[PROBLEM TO SOLVE]: Everything from the line holding "nm of 2.58." to the end of the data must be reproduced exactly; include both boundary lines and nothing else.

[SUPPLIED RECORDS]:
•••••

SrAg₃Al₂ [Cmcm] by r2SCAN → average QTAIM charge of Sr 1.42 e, average QTAIM charge of Ag -1.16 e, average QTAIM charge of Al 1.03 e
La₂Pt₄GeSb₃ [P-4m2] by r2SCAN → PDOS(E_F) of lanthanum 5d orbitals per eV per atom of La 0.49, PDOS(E_F) of lanthanum 4f orbitals per eV per atom of La 0.12, PDOS(E_F) of platinum 5d orbitals per eV per atom of Pt 0.28, PDOS(E_F) of germanium 4s orbitals per eV per atom of Ge 0.11, PDOS(E_F) of germanium 4p orbitals per eV per atom of Ge 0.34, PDOS(E_F) of antimony 5s orbitals per eV per atom of Sb 0.053
NiPd₅ [P4/mmm] by r2SCAN → E_form -0.01 eV per atom
Bi₂MnF₈ [C2/m] by r2SCAN+U → distance between the nearest manganese and fluorine atoms 2.18 Å, distance between the nearest bismuth and fluorine atoms 2.25 Å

DFT results

r2SCAN with the gap of HSE06, with independent particles predicts that HfTaNbON4 in Cmc21 has a k_film(248 nm) of 1.76 and a refractive index n of the film at 248 nm of 2.91.
r2SCAN+rVV10, with independent particles predicts that BiCdIr in F-43m, No. 216 has a k_film(248 nm) of 1.53 and a refractive index n of the film at 248 nm of 2.09.
r2SCAN with the gap of HSE06, with independent particles gives HfPd2S4 in I4_1/a, No. 88 a k_film(248 nm) of 1.66 and a refractive index n of the film at 248 nm of 2.95.
r2SCAN+U with the gap of HSE06, with independent particles predicts that WV2O8 in Pmmn, No. 59 has a k_film(248 nm) of 1.07 and a refractive index n of the film at 248 nm of 2.78.
r2SCAN, with independent particles predicts that tetragonal PtO has a k_film(248 nm) of 1.61 and a refractive index n of the film at 248 nm of 1.38.
r2SCAN+rVV10 with the gap of HSE06, with independent particles gives Bi2O2S in Pnnm, No. 58 a k_film(248 nm) of 2.57 and a refractive index n of the film at 248 nm of 3.09.
r2SCAN+rVV10 with the gap of HSE06, with independent particles predicts that Mg3Rb2Te4 in Ibam, No. 72 has a k_film(248 nm) of 1.56 and a refractive index n of the film at 248 nm of 3.29.
r2SCAN with the gap of HSE06, with independent particles predicts that Al2In4AgLi5Te12 in I-4, No. 82 has a k_film(248 nm) of 1.56 and a refractive index n of the film at 248 nm of 2.80.
r2SCAN, with independent particles gives Co17Al15 in P4/mmm a k_film(248 nm) of 1.61 and a refractive index n of the film at 248 nm of 2.93.
r2SCAN, with independent particles gives Ir2Bi2O7 in P2_1, No. 4 a k_film(248 nm) of 1.15 and a refractive index n of the film at 248 nm of 2.60.
r2SCAN, with independent particles predicts that Ta4TiN6 in P6_322, No. 182 has a k_film(248 nm) of 1.63 and a refractive index n of the film at 248 nm of 2.78.
r2SCAN with the gap of HSE06, with independent particles predicts that Sn2OIF in P2_1/c, No. 14 has a k_film(248 nm) of 1.58 and a refractive index n of the film at 248 nm of 2.58.
r2SCAN, with independent particles gives Bi2La3Sr3Se4 in P-3m1, No. 164 a k_film(248 nm) of 1.53 and a refractive index n of the film at 248 nm of 2.44.
r2SCAN, with independent particles predicts that TaSnS2 in P-6m2, No. 187 has a k_film(248 nm) of 1.56 and a refractive index n of the film at 248 nm of 2.76.
r2SCAN with the gap of HSE06, with independent particles gives GaBa2LiP2Se in I-4m2, No. 119 a k_film(248 nm) of 1.93 and a refractive index n of the film at 248 nm of 2.87.
r2SCAN with the gap of HSE06, with independent particles predicts that IrBa2H5 in P4/nmm, No. 129 has a k_film(248 nm) of 0.79 and a refractive index n of the film at 248 nm of 2.31.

•••••

[TASK RESULT]:
r2SCAN with the gap of HSE06, with independent particles predicts that Sn2OIF in P2_1/c, No. 14 has a k_film(248 nm) of 1.58 and a refractive index n of the film at 248 nm of 2.58.
r2SCAN, with independent particles gives Bi2La3Sr3Se4 in P-3m1, No. 164 a k_film(248 nm) of 1.53 and a refractive index n of the film at 248 nm of 2.44.
r2SCAN, with independent particles predicts that TaSnS2 in P-6m2, No. 187 has a k_film(248 nm) of 1.56 and a refractive index n of the film at 248 nm of 2.76.
r2SCAN with the gap of HSE06, with independent particles gives GaBa2LiP2Se in I-4m2, No. 119 a k_film(248 nm) of 1.93 and a refractive index n of the film at 248 nm of 2.87.
r2SCAN with the gap of HSE06, with independent particles predicts that IrBa2H5 in P4/nmm, No. 129 has a k_film(248 nm) of 0.79 and a refractive index n of the film at 248 nm of 2.31.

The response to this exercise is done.